What to produce
Once you reach the line containing "rhombohedral Al2BeO4; R32, #155;" in the data below, restate each line word for word up to and including the one containing "2.626 Å | - |".

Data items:
▬▬▬

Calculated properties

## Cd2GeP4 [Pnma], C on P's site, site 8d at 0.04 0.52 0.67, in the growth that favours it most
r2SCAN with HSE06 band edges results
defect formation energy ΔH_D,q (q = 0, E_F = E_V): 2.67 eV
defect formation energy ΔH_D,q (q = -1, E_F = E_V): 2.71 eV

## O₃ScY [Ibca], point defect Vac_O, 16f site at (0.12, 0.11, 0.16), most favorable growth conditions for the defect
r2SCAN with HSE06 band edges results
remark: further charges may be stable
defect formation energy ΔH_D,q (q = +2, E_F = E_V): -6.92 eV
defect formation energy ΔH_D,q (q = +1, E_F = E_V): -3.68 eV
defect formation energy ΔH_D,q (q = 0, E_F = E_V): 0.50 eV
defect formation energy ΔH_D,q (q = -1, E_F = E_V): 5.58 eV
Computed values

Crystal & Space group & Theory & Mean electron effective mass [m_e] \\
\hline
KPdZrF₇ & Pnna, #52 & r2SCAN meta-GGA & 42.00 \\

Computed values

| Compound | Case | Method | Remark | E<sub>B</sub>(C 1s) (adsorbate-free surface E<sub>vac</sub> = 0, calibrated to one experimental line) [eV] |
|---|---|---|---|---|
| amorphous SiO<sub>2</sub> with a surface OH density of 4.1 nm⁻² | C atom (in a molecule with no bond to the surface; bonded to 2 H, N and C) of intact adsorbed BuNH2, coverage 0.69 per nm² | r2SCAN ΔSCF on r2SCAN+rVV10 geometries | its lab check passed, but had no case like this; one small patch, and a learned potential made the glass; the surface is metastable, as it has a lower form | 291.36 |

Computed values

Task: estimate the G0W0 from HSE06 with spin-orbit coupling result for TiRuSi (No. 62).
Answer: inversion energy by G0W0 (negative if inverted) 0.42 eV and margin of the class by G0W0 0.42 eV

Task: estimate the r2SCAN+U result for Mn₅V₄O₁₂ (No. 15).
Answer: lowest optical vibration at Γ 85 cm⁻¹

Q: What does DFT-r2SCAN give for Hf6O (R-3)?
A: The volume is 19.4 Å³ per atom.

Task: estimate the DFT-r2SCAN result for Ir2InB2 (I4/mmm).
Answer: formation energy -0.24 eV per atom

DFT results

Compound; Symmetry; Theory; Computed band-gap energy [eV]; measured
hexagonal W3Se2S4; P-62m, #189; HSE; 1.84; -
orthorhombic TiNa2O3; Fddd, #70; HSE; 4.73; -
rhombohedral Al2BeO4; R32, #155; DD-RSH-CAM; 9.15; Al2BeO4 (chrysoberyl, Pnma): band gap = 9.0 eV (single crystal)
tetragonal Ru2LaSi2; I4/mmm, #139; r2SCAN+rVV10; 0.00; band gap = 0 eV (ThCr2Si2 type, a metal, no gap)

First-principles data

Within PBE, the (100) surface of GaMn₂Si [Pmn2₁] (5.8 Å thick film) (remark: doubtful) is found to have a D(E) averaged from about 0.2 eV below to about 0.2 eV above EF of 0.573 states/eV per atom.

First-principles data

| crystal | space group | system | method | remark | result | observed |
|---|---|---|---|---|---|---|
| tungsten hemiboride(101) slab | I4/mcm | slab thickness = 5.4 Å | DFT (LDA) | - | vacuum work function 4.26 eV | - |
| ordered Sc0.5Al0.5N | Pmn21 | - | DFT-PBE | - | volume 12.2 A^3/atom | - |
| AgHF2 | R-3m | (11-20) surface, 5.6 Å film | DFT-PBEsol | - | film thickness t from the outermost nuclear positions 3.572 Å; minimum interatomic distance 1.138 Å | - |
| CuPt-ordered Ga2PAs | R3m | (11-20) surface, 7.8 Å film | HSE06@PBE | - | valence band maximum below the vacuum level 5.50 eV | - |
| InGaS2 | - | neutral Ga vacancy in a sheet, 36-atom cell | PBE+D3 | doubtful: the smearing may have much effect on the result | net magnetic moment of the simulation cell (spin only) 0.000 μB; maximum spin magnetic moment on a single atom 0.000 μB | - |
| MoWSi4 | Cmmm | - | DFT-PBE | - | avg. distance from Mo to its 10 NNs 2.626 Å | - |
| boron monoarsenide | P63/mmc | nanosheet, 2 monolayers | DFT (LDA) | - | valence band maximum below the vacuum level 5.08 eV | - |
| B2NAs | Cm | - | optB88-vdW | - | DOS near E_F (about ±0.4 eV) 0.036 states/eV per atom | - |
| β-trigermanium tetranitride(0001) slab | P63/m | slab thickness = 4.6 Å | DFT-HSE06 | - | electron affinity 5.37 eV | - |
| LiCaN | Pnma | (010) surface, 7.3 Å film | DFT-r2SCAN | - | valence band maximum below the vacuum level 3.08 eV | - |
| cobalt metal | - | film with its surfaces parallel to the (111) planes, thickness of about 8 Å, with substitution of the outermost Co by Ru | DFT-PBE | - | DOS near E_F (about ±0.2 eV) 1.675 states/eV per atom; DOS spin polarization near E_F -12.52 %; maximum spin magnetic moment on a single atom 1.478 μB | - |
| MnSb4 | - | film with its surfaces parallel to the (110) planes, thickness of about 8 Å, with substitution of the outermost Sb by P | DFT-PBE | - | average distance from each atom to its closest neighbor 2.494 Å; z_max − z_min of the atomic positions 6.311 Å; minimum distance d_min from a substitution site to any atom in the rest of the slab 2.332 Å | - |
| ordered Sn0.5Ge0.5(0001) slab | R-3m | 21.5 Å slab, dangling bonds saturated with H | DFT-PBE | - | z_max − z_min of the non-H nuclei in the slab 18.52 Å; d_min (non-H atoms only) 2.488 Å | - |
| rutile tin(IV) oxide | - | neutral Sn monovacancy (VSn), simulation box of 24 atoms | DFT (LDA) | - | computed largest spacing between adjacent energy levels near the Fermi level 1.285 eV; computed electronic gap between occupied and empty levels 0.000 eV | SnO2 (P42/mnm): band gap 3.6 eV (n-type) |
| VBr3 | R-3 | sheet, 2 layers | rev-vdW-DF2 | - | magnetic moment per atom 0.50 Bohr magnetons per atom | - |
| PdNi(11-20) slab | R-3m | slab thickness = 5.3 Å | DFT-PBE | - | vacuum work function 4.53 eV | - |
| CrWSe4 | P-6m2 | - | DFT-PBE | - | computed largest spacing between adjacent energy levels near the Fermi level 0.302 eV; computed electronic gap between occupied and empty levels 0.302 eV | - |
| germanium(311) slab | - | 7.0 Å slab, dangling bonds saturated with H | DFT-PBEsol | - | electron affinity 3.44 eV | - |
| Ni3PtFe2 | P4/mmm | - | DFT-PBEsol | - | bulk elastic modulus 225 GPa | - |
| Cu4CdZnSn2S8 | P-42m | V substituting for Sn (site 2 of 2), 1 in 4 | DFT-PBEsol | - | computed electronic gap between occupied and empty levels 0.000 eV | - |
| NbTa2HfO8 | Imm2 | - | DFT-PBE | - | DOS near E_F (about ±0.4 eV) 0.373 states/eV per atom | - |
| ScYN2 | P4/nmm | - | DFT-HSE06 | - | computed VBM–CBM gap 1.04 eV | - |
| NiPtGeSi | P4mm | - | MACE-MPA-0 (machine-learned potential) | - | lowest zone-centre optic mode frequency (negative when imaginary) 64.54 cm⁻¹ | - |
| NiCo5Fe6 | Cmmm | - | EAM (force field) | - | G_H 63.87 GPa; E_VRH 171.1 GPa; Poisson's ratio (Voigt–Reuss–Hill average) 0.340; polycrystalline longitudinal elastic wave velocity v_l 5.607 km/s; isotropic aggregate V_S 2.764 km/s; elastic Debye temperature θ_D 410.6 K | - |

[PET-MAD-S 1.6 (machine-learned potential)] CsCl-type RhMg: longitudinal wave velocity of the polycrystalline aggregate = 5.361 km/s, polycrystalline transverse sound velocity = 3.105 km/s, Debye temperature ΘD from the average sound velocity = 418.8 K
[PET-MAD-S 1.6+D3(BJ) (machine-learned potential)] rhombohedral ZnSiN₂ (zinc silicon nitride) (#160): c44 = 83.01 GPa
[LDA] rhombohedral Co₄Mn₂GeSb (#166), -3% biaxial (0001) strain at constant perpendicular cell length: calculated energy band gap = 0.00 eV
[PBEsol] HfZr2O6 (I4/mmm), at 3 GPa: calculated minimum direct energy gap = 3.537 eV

▬▬▬

Answer space
rhombohedral Al2BeO4; R32, #155; DD-RSH-CAM; 9.15; Al2BeO4 (chrysoberyl, Pnma): band gap = 9.0 eV (single crystal)
tetragonal Ru2LaSi2; I4/mmm, #139; r2SCAN+rVV10; 0.00; band gap = 0 eV (ThCr2Si2 type, a metal, no gap)

First-principles data

Within PBE, the (100) surface of GaMn₂Si [Pmn2₁] (5.8 Å thick film) (remark: doubtful) is found to have a D(E) averaged from about 0.2 eV below to about 0.2 eV above EF of 0.573 states/eV per atom.

First-principles data

| crystal | space group | system | method | remark | result | observed |
|---|---|---|---|---|---|---|
| tungsten hemiboride(101) slab | I4/mcm | slab thickness = 5.4 Å | DFT (LDA) | - | vacuum work function 4.26 eV | - |
| ordered Sc0.5Al0.5N | Pmn21 | - | DFT-PBE | - | volume 12.2 A^3/atom | - |
| AgHF2 | R-3m | (11-20) surface, 5.6 Å film | DFT-PBEsol | - | film thickness t from the outermost nuclear positions 3.572 Å; minimum interatomic distance 1.138 Å | - |
| CuPt-ordered Ga2PAs | R3m | (11-20) surface, 7.8 Å film | HSE06@PBE | - | valence band maximum below the vacuum level 5.50 eV | - |
| InGaS2 | - | neutral Ga vacancy in a sheet, 36-atom cell | PBE+D3 | doubtful: the smearing may have much effect on the result | net magnetic moment of the simulation cell (spin only) 0.000 μB; maximum spin magnetic moment on a single atom 0.000 μB | - |
| MoWSi4 | Cmmm | - | DFT-PBE | - | avg. distance from Mo to its 10 NNs 2.626 Å | - |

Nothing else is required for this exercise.